Once the line holding "Al2Tl2GeS5 = 2.82 2.62 24.9 190" is found in the listing below, write it out and each later line exactly, up to and including the one holding "Ca3PBr3 (Pm-3m) = 3.13 3.18 29.0 280".

* [RECORDS FOR THIS EXERCISE]:

┌──

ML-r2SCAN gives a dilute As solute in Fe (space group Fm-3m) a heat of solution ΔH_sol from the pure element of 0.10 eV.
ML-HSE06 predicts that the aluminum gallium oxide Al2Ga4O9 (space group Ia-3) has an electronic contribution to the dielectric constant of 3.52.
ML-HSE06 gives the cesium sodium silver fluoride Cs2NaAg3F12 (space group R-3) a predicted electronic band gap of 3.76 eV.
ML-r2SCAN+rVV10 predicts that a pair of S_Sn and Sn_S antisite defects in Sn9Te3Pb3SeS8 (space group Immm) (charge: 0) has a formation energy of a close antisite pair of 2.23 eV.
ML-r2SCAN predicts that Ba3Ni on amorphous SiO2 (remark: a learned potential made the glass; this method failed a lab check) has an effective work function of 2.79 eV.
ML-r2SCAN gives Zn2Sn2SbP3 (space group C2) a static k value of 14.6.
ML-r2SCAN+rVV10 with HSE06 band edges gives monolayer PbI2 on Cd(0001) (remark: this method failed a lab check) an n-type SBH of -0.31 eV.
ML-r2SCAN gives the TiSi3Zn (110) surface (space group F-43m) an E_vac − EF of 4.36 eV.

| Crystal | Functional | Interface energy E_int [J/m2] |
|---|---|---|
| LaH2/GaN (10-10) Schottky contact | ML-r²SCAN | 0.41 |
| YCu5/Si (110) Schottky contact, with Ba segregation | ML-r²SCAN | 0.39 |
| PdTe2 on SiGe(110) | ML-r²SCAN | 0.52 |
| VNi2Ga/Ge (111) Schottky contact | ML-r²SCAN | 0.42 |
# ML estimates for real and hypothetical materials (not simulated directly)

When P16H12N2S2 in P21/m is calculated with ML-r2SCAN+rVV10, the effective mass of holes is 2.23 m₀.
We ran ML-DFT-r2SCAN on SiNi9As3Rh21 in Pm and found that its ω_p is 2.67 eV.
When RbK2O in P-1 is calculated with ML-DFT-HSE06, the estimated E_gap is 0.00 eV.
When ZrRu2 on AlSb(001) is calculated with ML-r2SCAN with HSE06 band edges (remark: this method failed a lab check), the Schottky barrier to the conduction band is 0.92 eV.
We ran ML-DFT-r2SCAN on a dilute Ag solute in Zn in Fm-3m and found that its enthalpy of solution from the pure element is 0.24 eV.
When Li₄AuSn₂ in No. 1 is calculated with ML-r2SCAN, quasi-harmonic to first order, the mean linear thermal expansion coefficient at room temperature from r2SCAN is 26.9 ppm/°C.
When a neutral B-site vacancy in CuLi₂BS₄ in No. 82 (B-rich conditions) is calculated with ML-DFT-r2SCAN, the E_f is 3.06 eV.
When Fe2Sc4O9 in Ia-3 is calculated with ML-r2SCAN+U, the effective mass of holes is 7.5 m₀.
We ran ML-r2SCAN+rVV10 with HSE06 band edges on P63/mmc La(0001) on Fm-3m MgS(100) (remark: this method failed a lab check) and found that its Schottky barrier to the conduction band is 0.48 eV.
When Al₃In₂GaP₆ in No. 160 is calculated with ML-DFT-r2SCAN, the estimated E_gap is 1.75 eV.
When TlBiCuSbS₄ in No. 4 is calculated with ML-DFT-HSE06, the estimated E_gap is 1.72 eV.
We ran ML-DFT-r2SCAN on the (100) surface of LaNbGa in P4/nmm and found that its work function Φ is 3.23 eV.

└──
┌──

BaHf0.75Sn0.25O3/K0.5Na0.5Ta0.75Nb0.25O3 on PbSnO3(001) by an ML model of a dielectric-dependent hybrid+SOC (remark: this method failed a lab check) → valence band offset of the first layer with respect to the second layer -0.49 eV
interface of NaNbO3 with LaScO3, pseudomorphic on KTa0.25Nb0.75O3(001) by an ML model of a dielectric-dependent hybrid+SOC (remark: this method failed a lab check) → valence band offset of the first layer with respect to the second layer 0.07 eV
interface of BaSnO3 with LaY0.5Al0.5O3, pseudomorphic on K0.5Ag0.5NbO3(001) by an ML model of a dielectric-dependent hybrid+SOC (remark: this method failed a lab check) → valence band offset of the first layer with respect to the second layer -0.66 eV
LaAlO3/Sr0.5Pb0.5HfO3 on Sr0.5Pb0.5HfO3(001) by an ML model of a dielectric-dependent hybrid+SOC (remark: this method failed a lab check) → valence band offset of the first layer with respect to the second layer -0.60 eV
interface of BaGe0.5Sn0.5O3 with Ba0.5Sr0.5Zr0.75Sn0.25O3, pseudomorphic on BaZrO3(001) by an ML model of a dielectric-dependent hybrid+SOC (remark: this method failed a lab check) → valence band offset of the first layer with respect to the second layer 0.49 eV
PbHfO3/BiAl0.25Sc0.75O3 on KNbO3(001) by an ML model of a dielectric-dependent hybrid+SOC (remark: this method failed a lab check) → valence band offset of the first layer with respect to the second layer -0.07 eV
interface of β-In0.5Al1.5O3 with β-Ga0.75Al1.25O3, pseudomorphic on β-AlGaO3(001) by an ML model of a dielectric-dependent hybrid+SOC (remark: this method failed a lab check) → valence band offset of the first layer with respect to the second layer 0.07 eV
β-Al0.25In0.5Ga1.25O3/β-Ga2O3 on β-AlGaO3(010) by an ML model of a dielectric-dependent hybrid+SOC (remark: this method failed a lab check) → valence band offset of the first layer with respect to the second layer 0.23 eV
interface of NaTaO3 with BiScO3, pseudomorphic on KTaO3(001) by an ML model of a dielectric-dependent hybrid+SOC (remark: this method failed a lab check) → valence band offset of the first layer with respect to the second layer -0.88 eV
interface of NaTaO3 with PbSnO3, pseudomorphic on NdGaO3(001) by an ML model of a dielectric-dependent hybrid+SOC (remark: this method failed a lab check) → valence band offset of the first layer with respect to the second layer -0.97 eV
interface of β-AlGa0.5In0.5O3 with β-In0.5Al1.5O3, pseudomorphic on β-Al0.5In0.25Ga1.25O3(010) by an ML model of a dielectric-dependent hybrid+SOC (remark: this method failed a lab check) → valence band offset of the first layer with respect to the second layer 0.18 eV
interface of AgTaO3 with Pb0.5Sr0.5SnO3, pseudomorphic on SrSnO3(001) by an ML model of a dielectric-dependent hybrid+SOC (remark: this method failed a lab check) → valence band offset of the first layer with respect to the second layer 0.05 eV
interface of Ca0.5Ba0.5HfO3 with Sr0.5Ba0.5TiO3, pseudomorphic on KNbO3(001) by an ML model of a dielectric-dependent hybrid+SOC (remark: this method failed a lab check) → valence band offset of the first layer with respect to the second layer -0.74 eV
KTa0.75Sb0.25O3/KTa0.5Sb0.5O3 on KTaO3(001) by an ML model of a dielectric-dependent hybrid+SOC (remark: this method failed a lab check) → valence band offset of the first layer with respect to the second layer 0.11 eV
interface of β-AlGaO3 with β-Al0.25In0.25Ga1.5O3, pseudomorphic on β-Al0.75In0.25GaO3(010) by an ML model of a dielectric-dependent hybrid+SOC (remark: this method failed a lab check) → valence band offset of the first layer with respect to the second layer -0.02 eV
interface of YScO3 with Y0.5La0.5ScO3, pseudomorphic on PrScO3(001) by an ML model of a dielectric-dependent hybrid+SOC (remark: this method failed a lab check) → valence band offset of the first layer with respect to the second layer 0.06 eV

└──
┌──

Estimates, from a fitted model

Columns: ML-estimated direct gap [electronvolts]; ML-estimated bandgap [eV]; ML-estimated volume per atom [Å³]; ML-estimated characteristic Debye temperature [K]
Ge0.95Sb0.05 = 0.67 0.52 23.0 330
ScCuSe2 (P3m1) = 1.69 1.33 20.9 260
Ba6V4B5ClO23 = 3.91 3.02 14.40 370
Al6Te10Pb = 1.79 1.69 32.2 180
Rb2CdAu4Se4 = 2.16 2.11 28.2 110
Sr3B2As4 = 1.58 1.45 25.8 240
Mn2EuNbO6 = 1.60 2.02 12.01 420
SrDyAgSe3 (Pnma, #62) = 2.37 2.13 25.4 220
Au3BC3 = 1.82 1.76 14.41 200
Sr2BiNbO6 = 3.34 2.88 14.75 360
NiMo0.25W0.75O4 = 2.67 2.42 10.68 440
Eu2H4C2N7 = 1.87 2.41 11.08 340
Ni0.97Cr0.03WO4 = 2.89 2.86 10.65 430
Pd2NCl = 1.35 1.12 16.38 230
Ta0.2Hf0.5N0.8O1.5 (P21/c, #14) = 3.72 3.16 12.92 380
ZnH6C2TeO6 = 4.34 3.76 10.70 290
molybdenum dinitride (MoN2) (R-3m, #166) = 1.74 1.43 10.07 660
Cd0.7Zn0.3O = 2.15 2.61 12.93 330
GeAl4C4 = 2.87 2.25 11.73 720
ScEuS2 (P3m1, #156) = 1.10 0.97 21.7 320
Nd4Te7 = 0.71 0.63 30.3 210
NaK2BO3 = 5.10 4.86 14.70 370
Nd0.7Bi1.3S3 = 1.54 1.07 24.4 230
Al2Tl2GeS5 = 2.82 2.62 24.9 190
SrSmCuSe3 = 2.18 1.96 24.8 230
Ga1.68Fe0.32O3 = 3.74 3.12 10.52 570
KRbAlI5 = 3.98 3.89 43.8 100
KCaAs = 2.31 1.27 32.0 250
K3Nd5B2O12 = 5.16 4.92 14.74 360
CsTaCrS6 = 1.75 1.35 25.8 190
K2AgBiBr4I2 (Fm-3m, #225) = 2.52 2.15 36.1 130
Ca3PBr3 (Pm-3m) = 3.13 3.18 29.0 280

└──

* [RESULT OF THE EXERCISE]:
Al2Tl2GeS5 = 2.82 2.62 24.9 190
SrSmCuSe3 = 2.18 1.96 24.8 230
Ga1.68Fe0.32O3 = 3.74 3.12 10.52 570
KRbAlI5 = 3.98 3.89 43.8 100
KCaAs = 2.31 1.27 32.0 250
K3Nd5B2O12 = 5.16 4.92 14.74 360
CsTaCrS6 = 1.75 1.35 25.8 190
K2AgBiBr4I2 (Fm-3m, #225) = 2.52 2.15 36.1 130
Ca3PBr3 (Pm-3m) = 3.13 3.18 29.0 280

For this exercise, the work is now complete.